- _DIRECTIONS_
Which lines of the entries hold the string "gaseous"? Copy each one.

- _INFORMATION GIVEN_
crystal; space group; theory; calculated bandgap energy [eV]
rhombohedral Cr2GaN; R-3m; DFT-HSE06; 0.00
FeNiAl2; P4/mmm; DFT-HSE06; 0.00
Calculated properties

compound & space group & system & functional & remark & result \\
\hline
aqueous reaction HF + H9FN6Si4 (SMILES F[Si]12N[SiH]3N[SiH](N[SiH](N3)N1)N2) → H10F2N6Si4 (SMILES N[SiH]1N[SiH]2N[SiH](N1)N[Si](F)(F)N2) & - & non-ionized species at 1 mol·L⁻¹ in pure water, solvent not modeled explicitly & ωB97M-V/SMD//B3LYP-D4 & checked against only a few measurements; the continuum hydrates HF too weakly & Gibbs energy of reaction at 25 °C -132.8 kJ/mol; electronic energy of reaction -160.9 kJ/mol \\
one Al solute atom at a top-plane substitutional site of the Mo(321) stepped surface & - & - & r2SCAN+rVV10 on rescaled rev-vdW-DF2 geometries & the same calculation in rev-vdW-DF2 missed its lab check on pure metals & substitution energy (Al taken from solid Al, Mo returned to solid Mo) -1.58 eV; segregation energy (from the like site 4.0 Å deep, negative if this site is favored) -1.02 eV \\
wurtzite AlN with In on 12.5% of the cation sites and La on 12.5% of the cation sites & - & stress-free, one quasi-random Al36In6La6N48 cell & r2SCAN+rVV10 & - & volume per cation site 24.01 Å³; c/a ratio 1.598; mean internal parameter u 0.3829 \\
the gas-phase ion-pair formation e⁻ + Ta(NtBu)(NEt2) → Ta(NtBu)⁻ + NEt2⁺ (rearranged) + e⁻ & - & - & B2GP-PLYP-D3(BJ)//ωB97X-D3(BJ) & not checked against measurements; spin-contaminated & thermochemical threshold energy at 0 K 8.73 eV \\
Ge-H oxidation step for SiGe in aqueous PAA (peracetic acid) modeled with the Ge(SiH3)2F-H cluster & - & extra explicit H2O: 3, etchant: 1 mol/L, reaction type: multistep oxidation & ωB97M-V/SMD//B3LYP-D4 & this method missed its lab check; probably too high, as this functional overestimates saddles with a long O-O bond & Gibbs energy of the second transition state relative to the separated reactants (Ge-O forms, H-O forms, Ge-H breaks and O-O breaks, 25 °C) 125.6 kJ/mol \\
InGaZnO4 in the amorphous state & - & O atom (of a hydroxyl; neighbours Ga at 1.91 Å (which has 5 O), In at 2.27 Å (6 O), In at 2.57 Å (6 O); H at 0.982 Å; 0.98 Å from the defect) at interstitial H (charge +1; as a hydroxyl; nearest metals Ga at 2.4 Å, In at 2.5 Å, In at 2.7 Å, In at 2.9 Å and In at 3.0 Å) & DFT-r2SCAN & not checked against measurements; a learned potential made the glass; without the cell's charged background, about 0.2 eV higher per unit of positive charge; with the core hole its sign may differ & initial-state O 1s binding-energy shift (relative to its element's mean in the defect-free film) 0.97 eV; initial-state O 1s binding-energy shift (relative to the same atom without the defect) 1.38 eV \\
chlorine incorporated in place of oxygen in an amorphous Ga-Zn-O network (Ga-to-Zn ratio of 1 to 5) & - & parent site O, CN = 4: Ga (1.82 Å), Zn (1.94, 2.07, 2.11 Å) & HSE06 (relaxed in HSE06) & a learned potential made the glass; not checked against measurements; one site in one model; the ion has left its site, so it's more like an interstitial near a neutral vacancy & transition level below conduction band (+1/-1) 0.06 eV \\
adsorbed Ta cluster of size n = 2 on an isolated MoS2 monolayer with a 1/16 fraction of S vacancies in its top S plane & - & lowest total energy among the structures sampled, no cluster-surface reaction & r2SCAN+rVV10 & this method missed its lab check; each separated part has a vacancy of its own; rests on an intact structure that is metastable against reacting with the surface; the flat form isn't level & binding energy per atom against isolated adatoms (positive if bound) -0.51 eV; energy to detach one atom as an isolated adatom -1.02 eV \\
LaF3(0001) slab & - & reaction LaH* + F* + H2(g) → LaH2* + HF(g) at a top La atom (originally bonded to 9 F), periodic surface cell, 1.33 nm² in area & HSE06-D3(BJ)//r2SCAN+rVV10 & not checked against measurements & reaction energy of the ligand's uptake 2.23 eV \\
amorphous SiO2 with 4.1 OH per 100 Å² of surface & - & reaction O-H* + Ru(EtCp)2 → O-Ru(EtCp)* + EtCpH (Ru(EtCp)2 = bis(ethylcyclopentadienyl)ruthenium) at a full inhibitor layer of CF3COOH (bound by CF3COOH + OH* → C2O2F3* + H2O; 3.4 per nm²), less one molecule per cell,, 1.45 nm² of surface per supercell & optB88-vdW//r2SCAN+rVV10 & not checked against measurements; one patch of a glass that a learned potential made; the slab has a lower form & reaction energy (from the separated reactants to the adsorbed products) 0.63 eV \\
amorphous indium gallium zinc oxide (In:Ga:Zn = 10:1:1 in atomic ratio) with interstitial oxygen & - & peroxide-type site, coordination in charge state 0: O_a (Zn 2.00 Å, In 2.14 Å), O_b (In 2.17 Å, In 2.41 Å) & DFT-r2SCAN & a learned potential made the glass; not checked against measurements, and a related check on crystals missed; the RPA puts such levels lower in energy; one site in one model & transition level below conduction band (0/-2) 0.48 eV \\
a-Al2O3 functionalized with OH at 7.2 groups/nm² & - & surface Al atom (bonded to 5 O, and to N of the adsorbate; 2.0 Å below the adsorbate-free surface's top heavy atom) beside intact adsorbed N2H4, surface concentration Γ = 0.90 nm⁻² & r2SCAN ΔSCF on r2SCAN+rVV10 geometries & one small patch, and a learned potential made the glass; the surface is metastable, as it has a lower form & core-level Al 2p3/2 binding-energy shift (relative to the substrate's own line) 0.65 eV; initial-state part of the Al 2p3/2 shift (relative to the substrate's own line) 0.52 eV; final-state (screening) part of the Al 2p3/2 shift (relative to the substrate's own line) 0.13 eV \\
amorphous multicomponent oxide with In, Ga and Zn cations in a mole ratio of 1:1:4 & - & Ga atom (bonded to 4 O; 3.56 Å from the defect) at an O vacancy (charge +2; the missing O was bonded to 1 In, 1 Ga and 1 Zn; nearest metals Ga at 1.9 Å, In at 2.1 Å, Zn at 2.3 Å, Zn at 3.2 Å and Zn at 3.3 Å) & HSE06 on r2SCAN geometries & such values missed their lab check; a learned potential made the glass; includes a lasting rearrangement of the glass; the sign means little, as η is near 1 & quadrupole coupling C_Q of ⁷¹Ga 17.4 MHz \\
TiN(111)/o-Hf0.5Zr0.5O2/TiN(111) capacitor with 5.6 excess O atoms/nm² & - & model's 9 O atoms bonded to three Ti and one Zr in the orthorhombic Hf0.5Zr0.5O2 in a stack & PBEsol on r2SCAN geometries & atoms' shifts narrowly missed their lab check; one small model of the interface; the oxide has a head-to-head domain wall; the shift's zero is unsure by a few tenths of an eV & mean initial-state O 1s binding-energy shift (relative to the mean line 3 to 5.5 Å from the metal in the orthorhombic Hf0.5Zr0.5O2) 0.00 eV; lowest initial-state O 1s binding-energy shift (relative to the mean line 3 to 5.5 Å from the metal in the orthorhombic Hf0.5Zr0.5O2) -0.11 eV; highest initial-state O 1s binding-energy shift (relative to the mean line 3 to 5.5 Å from the metal in the orthorhombic Hf0.5Zr0.5O2) 0.13 eV \\
monoclinic (P21/c) ZrO2 with Ga on 6.25% of the cation sites and F on 3.12% of the anion sites & - & stress-free, one quasi-random Zr30Ga2O62F2 cell & DFT-PBEsol & - & mean static permittivity (at fixed strain) 20.0; lowest principal static permittivity (at fixed strain) 16.7; middle principal static permittivity (at fixed strain) 21.3; highest principal static permittivity (at fixed strain) 22.2 \\
Ir(OH)2⁻ formation by electron attachment to gas-phase IrO(OH)2 with loss of a neutral oxygen atom & - & - & r2SCAN-D4//ωB97X-D3(BJ) & not checked against measurements & thermochemical threshold energy at 0 K 3.46 eV \\
the gas-phase dissociation BH(NEt2)⁺ → B(NEt2)⁺ + H & - & - & ωB97M-V//ωB97X-D3(BJ) & not checked against measurements & dissociation energy at 0 K 4.95 eV \\
polar orthorhombic Hf0.5Zr0.5O2 (Pca2₁) with N on 6.25% of anion sites, charge-compensated by vacancies on 3.12% of O sites & - & fully relaxed Hf16Zr16O58N4 supercell, one special quasi-random structure & DFT-r2SCAN & not checked against measurements & lattice constant a 5.229 Å; lattice constant b 5.074 Å; lattice constant c 5.094 Å \\
polar Pca2₁ phase of Hf0.5Zr0.5O2 with 6.25 cat.% Y and compensating vacancies on 1.56% of O sites & - & on a (111) polar-phase template at +3% epitaxial strain, in its own energetically favored orientation, one Hf15Zr15Y2O63 quasirandom configuration & r2SCAN+rVV10 & - & effective coordination number of O 3.3; mean bond length of O 2.151 Å \\
bare (110) face of tungsten & - & reaction [C4H10N]* + MoCl5 → Cl* + [C4H10N]MoCl4* at a full inhibitor layer of butylamine (bound by BuNH2 → C4H10N* + ½ H2; 6.1 per nm²), less one molecule per cell,, lateral cell area 1.48 nm², under 10 Pa of gas & transition-state theory on rev-vdW-DF2//r2SCAN+rVV10 & not checked against measurements; from a constrained structure, not a true saddle; the adsorbed precursor is ionized, so this holds only at about one per cell; the rate leaves out the wait in a deeper state, so may be far too fast; the top may be a constrained point on the way into the layer; with estimated vibrations & Arrhenius activation energy of the reaction from the adsorbed state (400 °C) 0.96 eV; log10 of the rate constant of the reaction from the adsorbed state in s⁻¹ (400 °C) 5.0 \\
GaN & P63mc, hexagonal & wurtzite, (0001)[1-100] shear at a fixed hydrostatic pressure of 4 GPa, other stress components relaxed, stress and strain relative to the hydrostatic state & DFT-PBEsol & - & true shear stress (at 1.4% shear strain) 1.27 GPa; true shear stress (at 3.5% shear strain) 3.17 GPa; true shear stress (at 7% shear strain) 6.24 GPa; true shear stress (at 10.5% shear strain) 9.12 GPa; true shear stress (at 14% shear strain) 11.7 GPa; true shear stress (at 17.5% shear strain) 14.0 GPa \\
otherwise H-covered Si(001)-2×1 & - & reaction SiH2Cl* → SiH* + HCl(g) (elimination from an adsorbed fragment; the group's Cl leaves with one of its own H atoms) at the two atoms of one dimer (Si-SiH2Cl and Si-H), 2.36 nm² cell & r2SCAN+rVV10 & - & zero-point correction to the activation barrier (from the start of the path) -0.14 eV; zero-point correction to the reaction energy (to the separated products) -0.11 eV \\
gas-phase reaction AlH2(CH3) → AlH(CH3) + H & - & - & a collision-limit estimate on PBE0-D3(BJ) with Lindemann falloff & not checked against measurements & log10 of an upper bound on the rate constant in s⁻¹ (300 °C, in 100 Pa of N2) -14.2 \\
amorphous multicomponent oxide with In, Ga and Zn cations in a mole ratio of 1:4:1 & - & O atom (bonded to 1 In and 2 Ga; 3.65 Å from the defect) at interstitial H (charge +1; as a hydroxyl; nearest metals Ga at 2.5 Å, In at 2.7 Å, Ga at 2.8 Å, In at 3.1 Å and Ga at 3.2 Å) & DFT-r2SCAN & not checked against measurements; a learned potential made the glass; without the cell's charged background, about 0.2 eV higher per unit of positive charge; with the core hole its sign may differ & initial-state O 1s binding-energy shift (relative to its element's mean in the defect-free film) -0.37 eV; initial-state O 1s binding-energy shift (relative to the same atom without the defect) -0.04 eV \\
amorphous Ta2O5 with 4.7 OH per 100 Å² of surface & - & reaction C2H3O2* + H2 → AcOH + H* at a full inhibitor layer of acetic acid (bound by AcOH + OH* → C2H3O2* + H2O; 3.9 per nm²), lateral cell area 1.27 nm², under 10 Pa of gas & transition-state theory on ωB97M-V//r2SCAN+rVV10 & r2SCAN+rVV10 missed its lab check on layers' densities and losses; one patch of a glass that a learned potential made; the loss may only thin the layer; the reference surface relaxed to a lower form; the slab has a lower form & log10 of the net rate per site in s⁻¹, ignoring competing reactions (150 °C) -15.7; log10 of the net rate per site in s⁻¹, ignoring competing reactions (250 °C) -11.4; log10 of the net rate per site in s⁻¹, ignoring competing reactions (350 °C) -8.5; log10 of the net rate per site in s⁻¹, ignoring competing reactions (450 °C) -6.4 \\
gaseous WCl(OH) & - & name: chloro(hydroxo)tungsten & binary-encounter-Bethe (BEB) theory on Hartree-Fock orbitals with an ωB97M-V threshold & not checked against measurements; Hartree-Fock's electronic state may differ from DFT's; a ground state's spin is unsure & peak total electron-impact ionization cross section 9.88 Å²; electron energy at the peak of the ionization cross section 72 eV \\
ZrO2:La (6.25 cat%) in the monoclinic P21/c phase with compensating V_O on 1.56% of sites & - & on a (001) polar-phase template at 0% epitaxial strain, in its own energetically favored orientation, one Zr30La2O63 quasirandom configuration & r2SCAN+rVV10 & not checked against measurements & shortest edge of the pseudocubic cell 5.087 Å; middle edge of the pseudocubic cell 5.291 Å; longest edge of the pseudocubic cell 5.300 Å \\
zircon (ZrSiO4) & - & Sb substitutional on Zr & r2SCAN with HSE06 band edges & the host's gap may be too narrow; this method missed its lab check & transition level above valence band (+1/-1) 3.19 eV; transition level below conduction band (+1/-1) 3.25 eV \\
gaseous Bi(NH2)2⁻ & - & anion of: diamidobismuth & ωB97M-V//ωB97X-D3(BJ) & - & ground-state spin multiplicity 1 \\
CH2NH adsorbed on Al3Sc(111) exposing both Al and Sc atoms & - & - & detailed balance with unit sticking on RPBE//rev-vdW-DF2 & the same calculation in rev-vdW-DF2 missed its lab check on binding energies & log10 of the desorption rate constant in s⁻¹ (200 °C) 4.2; log10 of the desorption rate constant in s⁻¹ (300 °C) 6.5; log10 of the desorption rate constant in s⁻¹ (400 °C) 8.1 \\
ligand redistribution NbF5(g) + AlH(CH3)2(g) → NbHF4(g) + Al(CH3)2F(g) & - & - & PBE0-D3(BJ)//ωB97X-D3(BJ) & not checked against measurements & reaction enthalpy at 298 K -33.1 kJ/mol \\
transition state in the aqueous cleavage of the Si-O bond of Si(CH3)3-OSi(OH)3 (a cluster model of a silylated oxide or low-k film) by NH3 & - & 3 further explicit waters, etchant at 1 mol/L, direct path with no adduct; at this point: Si-N forms and Si-O breaks & B3LYP-D4/C-PCM & - & Si-O distance (bond to the leaving group) 2.819 Å; magnitude of the imaginary frequency 60 cm-1; Si-N distance (forming bond) 1.919 Å; angle between the forming bond and the bond to the leaving group 178 degrees \\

- _PROBLEM SOLUTION_
gaseous WCl(OH) & - & name: chloro(hydroxo)tungsten & binary-encounter-Bethe (BEB) theory on Hartree-Fock orbitals with an ωB97M-V threshold & not checked against measurements; Hartree-Fock's electronic state may differ from DFT's; a ground state's spin is unsure & peak total electron-impact ionization cross section 9.88 Å²; electron energy at the peak of the ionization cross section 72 eV \\
gaseous Bi(NH2)2⁻ & - & anion of: diamidobismuth & ωB97M-V//ωB97X-D3(BJ) & - & ground-state spin multiplicity 1 \\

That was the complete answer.